Task objective
Lines containing the string "ionisation": how many are there below? Answer with the number only.

(Dataset entries begins)

{"compound": "K₂CdGeS₄", "space_group": "I-42m, #121", "system": "(110) slab", "method": "r²SCAN+rVV10", "remark": "about 2.5 eV more on a face of like energy", "semilocal electron affinity [eV]": 0.87, "semilocal ionisation energy [eV]": 3.86}
{"compound": "YInSe₃", "space_group": "Pnma, #62", "method": "r²SCAN+rVV10", "bulk modulus [GPa]": 62}
{"compound": "Cs₂MgTe₂", "space_group": "Ibam, #72", "system": "neutral Mg vacancy", "method": "r²SCAN+rVV10", "change of the net moment by a vacancy [μB]": 2}
{"compound": "AgScSe₂", "space_group": "P3m1, #156", "method": "r²SCAN+rVV10", "formation energy [eV per atom]": -1.2}
{"compound": "Sr₂NbMoO₆", "space_group": "C2/m, #12", "method": "r²SCAN+U", "elongation of the equilibrium shape": 1.009, "flatness of the equilibrium shape": 1.06, "share of the equilibrium shape on its main form of face [%]": 26, "mean surface energy of the equilibrium shape [J/m²]": 1.38, "formation energy of a 5 nm particle [eV per atom]": -2.881, "sphericity of the equilibrium shape": 0.94}
{"compound": "Ni₃Se₈", "space_group": "R-3, #148", "system": "(10-10) slab", "method": "RPBE", "adsorption energy of OH by RPBE [eV]": 1.03, "adsorption energy of OOH by RPBE [eV]": 4.51, "adsorption energy of OH less that of OOH by RPBE [eV]": -3.481}
{"compound": "PbPtSe", "space_group": "P2₁3, #198", "method": "DFT-r2SCAN", "formation energy [eV per atom]": -0.5}
{"compound": "ThTcGe₂", "space_group": "Pnma, #62", "method": "r²SCAN+rVV10", "formation energy [eV per atom]": -0.6}
{"compound": "Y₂Ru₂O₇", "space_group": "Fd-3m, #227", "system": "(111) slab", "method": "DFT-r2SCAN", "remark": "may be polar", "surface energy [J/m²]": 1.3}
{"compound": "CuAlTeS", "space_group": "Cc, #9", "method": "DFT-r2SCAN", "remark": "no self-trapped carrier was found", "hole self-trapping energy [eV]": 0.00}
{"compound": "ZnP", "space_group": "Pbca, #61", "method": "r²SCAN+rVV10", "volume [Å³ per atom]": 17}
{"compound": "LiB6C", "space_group": "Amm2", "method": "DFT-r2SCAN", "net magnetic moment [μB per atom]": 0.0}
{"compound": "MgNiSnO₄", "space_group": "Imma, #74", "system": "neutral O vacancy, O-rich", "method": "DFT-r2SCAN", "formation energy [eV]": 4.6}
{"compound": "LiBC", "space_group": "P6₃/mmc, #194", "system": "start: r²SCAN", "method": "G0W0@r²SCAN", "least direct gap by G0W0 from r2SCAN [eV]": 2.05, "excess of the least direct gap over the band gap by G0W0 from r2SCAN [eV]": 0.34}
{"compound": "Hf₃C₂O", "space_group": "C2/m, #12", "system": "interstitial Cl", "method": "DFT-r2SCAN", "remark": "with one O atom pushed out of its site", "volume that one added Cl atom takes up [Å³]": 21.8}
{"compound": "Rb₃(SH)S", "space_group": "P2₁/c, #14", "method": "r²SCAN+rVV10", "density [g/cm³]": 2.91, "energy above competing phases [meV/atom]": 37, "cohesive energy [eV/atom]": 2.87}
Calculated properties

Within r2SCAN+rVV10, the coincidence interface of Si-terminated CoSi2(111) with Ti(0001) (7:12 coincidence cell, rotation angle 10.9°, Ti strained by -2.2% and -2.2%) (remark: not checked against measurements; an idealized interface; the partner has distorted; the interface was relaxed in a higher electronic state; its electronic or magnetic state is unsure) is found to have a work of separation for cleavage within the CoSi2, with its interfacial layer left attached of 3.85 J/m^2.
Computed values

Q: What does PET-OMat-S (machine-learned potential) give for ScZrSnC [P63mc, No. 186]?
A: The shear modulus (Hill average) is 67.49 GPa, the Young's modulus (Hill average) is 166.5 GPa, the elastic constant C11 is 199.1 GPa, the elastic constant C12 is 60.99 GPa, the elastic constant C13 is 56.46 GPa and the elastic constant C33 is 192.7 GPa.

DFT results

Crystal & Space group & System & Functional & Remark & Ionization energy [eV] & observed \\
\hline
cobalt chloride (CoCl$_3$) & - & $\mathrm{Vac_{Cl}}$ (q = 0) center in a sheet, 32-atom simulation cell & N12-SX & doubtful: the run may have ended in a false, metastable or unconverged electronic or spin state & 7.55 & - \\
magnesium cadmium zinc selenide (Mg$_2$CdZnSe$_4$) & No. 156 & (11-20)-oriented surface, 6.3 Å thin film & HSE & - & 6.47 & - \\
Bi$_5$SbS$_4$Te$_5$ & No. 8 & two-dimensional crystal, 1L nanosheet & HISS+SOC & - & 6.17 & - \\
Rb$_2$TeCl$_6$ (101) surface & No. 87 & 11.8 Å thin film & mBEEF & - & 6.67 & - \\
magnesium zinc sulfide (Mg$_2$Zn$_3$S$_5$) & No. 119 & (100)-oriented surface, 3.9 Å thin film & GAM & - & 6.44 & - \\
MgSc2MnO6 & R-3 & (11-20) surface, 5.3 Å film & HSEsol & - & 7.18 & - \\
Hf3Zr2S8Te2 & Cm & sheet, 1 layer & vdW-DF-C09 & - & 5.23 & - \\
GeP & No. 164 & two-dimensional crystal, layer count 2 & DFT-LDA & - & 4.89 & - \\
RbNbAsO$_5$Cl (100) surface & No. 129 & 13.4 Å thin film & HSE & - & 8.48 & - \\
Sr2ScSbO6 & P21/c & (010) surface, 11.4 Å film & MS1 & - & 6.05 & - \\
Pb$_2$SO$_4$F$_2$ (001) surface & No. 15 & 12.3 Å thin film & r²SCAN & - & 6.04 & - \\
Rb$_2$SiH$_5$F (100) surface & No. 107 & 11.4 Å thin film & GGA-PBEsol & - & 4.34 & - \\
Tl2MnCl2Br4 & I4/mmm & (101) surface, 22.8 Å film & r2SCAN+rVV10 & - & 6.80 & - \\
Zn$_2$HgBeS$_4$(11$\bar{2}$0) & R3m & 9.4 Å thick & HSE03 & - & 6.28 & - \\
α-Rb$_2$Te (010) surface & No. 62 & 5.5 Å thin film & r²SCAN & - & 2.58 & Rb2Te (phase not stated): ionisation energy 3.7 eV (photoemission threshold) \\
AcAt$_3$ (0001) surface & No. 176 & 12.3 Å thin film & GGA-PBEsol & - & 5.48 & - \\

(Dataset entries ends)

Solution for this exercise
2